Goal of the exercise: Look through the entries for the line containing "When a 2D sheet". Then output that line and every line after it, exactly, to the end.

Dataset entries:
When a (100) thin film of Pb$_{4}$CdTe$_{5}$ (lead cadmium telluride) (approx. thickness: 8 Å, orientation: {322} (parent cubic basis), substitution: Se for outermost Te) is calculated with vdW-DF3-opt1, the electron affinity is 4.26 eV.
We ran MACE-MPA-0 (machine-learned potential) on the Ta-Ti-W-Co compound Ta$_{3}$Ti$_{3}$WCo$_{5}$ (Imm2, orthorhombic) and found that its energy of formation is -0.21 eV/atom.
We ran DFT-r2SCAN on the (100) face of Ti-Ag-Al compound TiAgAl$_{2}$ (I-4m2, tetragonal) (5.8-Å-thick slab) and found that its density of states within about 0.2 eV of the Fermi level is 0.896 states/eV per atom.
We ran DFT (LDA) on the neutral point defect V$_\text{B}$ (site 1 of 3) in Al$_{2}$B$_{5}$N$_{7}$ (Cm, monoclinic) (42-atom simulation cell) and found that its net spin moment of the cell is 1 μB and its largest spin moment on one atom is 0.542 μB.
When the Y-Sc-Ti-Pt compound YSc$_{2}$Ti$_{3}$Pt$_{3}$ (Amm2, orthorhombic) is calculated with DFT-HSE06, the calculated band gap is 0.00 eV.
When the point defect As$_\text{Se}$ (site 3 of 3) in Ta$_{2}$PdSe$_{6}$ (tantalum palladium selenide) (C2/m, monoclinic) (1 of 30 replaced) is calculated with r2SCAN+D3(BJ), the density of states within about 0.4 eV of the Fermi level is 0.195 states/eV per atom.
We ran SOGGA on the point defect Se$_\text{Br}$ (4-fold site) in RbCu$_{2}$Br$_{3}$ (rubidium copper bromide) (Cmcm, orthorhombic) (1 of 12 replaced) and found that its net spin moment of the cell is 0.999 μB and its largest spin moment on one atom is 0.139 μB.
When ordered Mg$_{0.25}$Cd$_{0.5}$Hg$_{0.25}$Te (R3m, rhombohedral) is calculated with PET-OMat-S (machine-learned potential), the lowest optical phonon at the zone centre (negative if imaginary) is 21.35 cm⁻¹.
When the (101) face of Ni-Cu compound Ni$_{4}$Cu$_{5}$ (I4/mmm, tetragonal) (9.5-Å-thick slab) is calculated with DFT-HSE06 (remark: doubtful), the work function is 4.30 eV.
When Sn$_{2}$ReWS$_{6}$Se$_{2}$ (Cm, monoclinic) is calculated with vdW-DF, the calculated band gap is 0.00 eV.
When a (11-20) thin film of ordered Hf$_{0.75}$Ti$_{0.25}$P (with a thickness of about 7 Å) is calculated with DFT-r2SCAN, the work function is 4.07 eV.
We ran DFT-r2SCAN on Pb5SnS3Se3 (P3m1) and found that its lattice constant a is 4.276 Å and its lattice constant c is 20.98 Å.
We ran DFT-r2SCAN on the (110) surface of NiAlGe (F-43m) (7.9 Å film) (remark: doubtful) and found that its density of states within about 0.2 eV of the Fermi level is 0.589 states/eV per atom.
We ran DFT-PBEsol on the (001) face of Rh-Ni compound Rh$_{5}$Ni$_{4}$ (I4/mmm, tetragonal) (3.6-Å-thick slab) and found that its net moment is 0.64 μB/atom.
When the (110) face of Sc-Ni-Zn compound Sc$_{4}$Ni$_{5}$Zn (P4/mmm, tetragonal) (8.8-Å-thick slab) is calculated with DFT-HSE06, the calculated band gap is 0.00 eV.
We ran r2SCAN+D3(BJ) on the (11-20) surface of Y2PtTe (R-3m) (8.2 Å film) and found that its work function is 3.43 eV.
When the point defect Ge$_\text{P}$ in Zn$_{3}$PBrI$_{2}$ (Pm, monoclinic) (1 of 4 replaced) is calculated with r2SCAN+D3(BJ)-ATM (remark: doubtful: it includes the strain energy of another functional's geometry), the substitution energy is 2.31 eV.
When a 2D sheet of H$_{3}$OBr (R3m, rhombohedral) (N = 2 layers) is calculated with HSEsol (remark: doubtful), the ionization energy is 8.49 eV.
We ran HISS on the neutral point defect Zn$_\text{In}$ in Ti-Zn-In compound Ti$_{9}$ZnIn$_{2}$ (P4/mmm, tetragonal) (24-atom simulation cell) and found that its density of states within about 0.4 eV of the Fermi level is 0.785 states/eV per atom.
When ScRhCuAl (F-43m) is calculated with HSEsol, the density of states within about 0.4 eV of the Fermi level is 0.429 states/eV per atom.
When the (010) face of Sr$_{2}$FeNbO$_{6}$ (strontium iron niobate) (P2$_{1}$/c, monoclinic) (11.1-Å-thick slab) is calculated with DFT-r2SCAN (remark: not the ground state), the electron affinity is 4.18 eV.
When the Ir-Ga-Al compound IrGa$_{4}$Al (I4/mcm, tetragonal) is calculated with DFT-PBEsol, the volume is 16.4 Å³/atom.
We ran DFT-HSE06 on the point defect Sn$_\text{Ge}$ (site 1 of 2) in Si$_{4}$CGe$_{3}$ (P-4m2, tetragonal) (1 of 12 replaced) (remark: doubtful: it includes the strain energy of another functional's geometry) and found that its substitution energy is 1.09 eV.
We ran DFT-PBEsol on the (11-20) surface of CrMo2CN2 (P-6m2) (7.0 Å film) and found that its density of states within about 0.2 eV of the Fermi level is 0.499 states/eV per atom.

Reply to the exercise:
When a 2D sheet of H$_{3}$OBr (R3m, rhombohedral) (N = 2 layers) is calculated with HSEsol (remark: doubtful), the ionization energy is 8.49 eV.
We ran HISS on the neutral point defect Zn$_\text{In}$ in Ti-Zn-In compound Ti$_{9}$ZnIn$_{2}$ (P4/mmm, tetragonal) (24-atom simulation cell) and found that its density of states within about 0.4 eV of the Fermi level is 0.785 states/eV per atom.
When ScRhCuAl (F-43m) is calculated with HSEsol, the density of states within about 0.4 eV of the Fermi level is 0.429 states/eV per atom.
When the (010) face of Sr$_{2}$FeNbO$_{6}$ (strontium iron niobate) (P2$_{1}$/c, monoclinic) (11.1-Å-thick slab) is calculated with DFT-r2SCAN (remark: not the ground state), the electron affinity is 4.18 eV.
When the Ir-Ga-Al compound IrGa$_{4}$Al (I4/mcm, tetragonal) is calculated with DFT-PBEsol, the volume is 16.4 Å³/atom.
We ran DFT-HSE06 on the point defect Sn$_\text{Ge}$ (site 1 of 2) in Si$_{4}$CGe$_{3}$ (P-4m2, tetragonal) (1 of 12 replaced) (remark: doubtful: it includes the strain energy of another functional's geometry) and found that its substitution energy is 1.09 eV.
We ran DFT-PBEsol on the (11-20) surface of CrMo2CN2 (P-6m2) (7.0 Å film) and found that its density of states within about 0.2 eV of the Fermi level is 0.499 states/eV per atom.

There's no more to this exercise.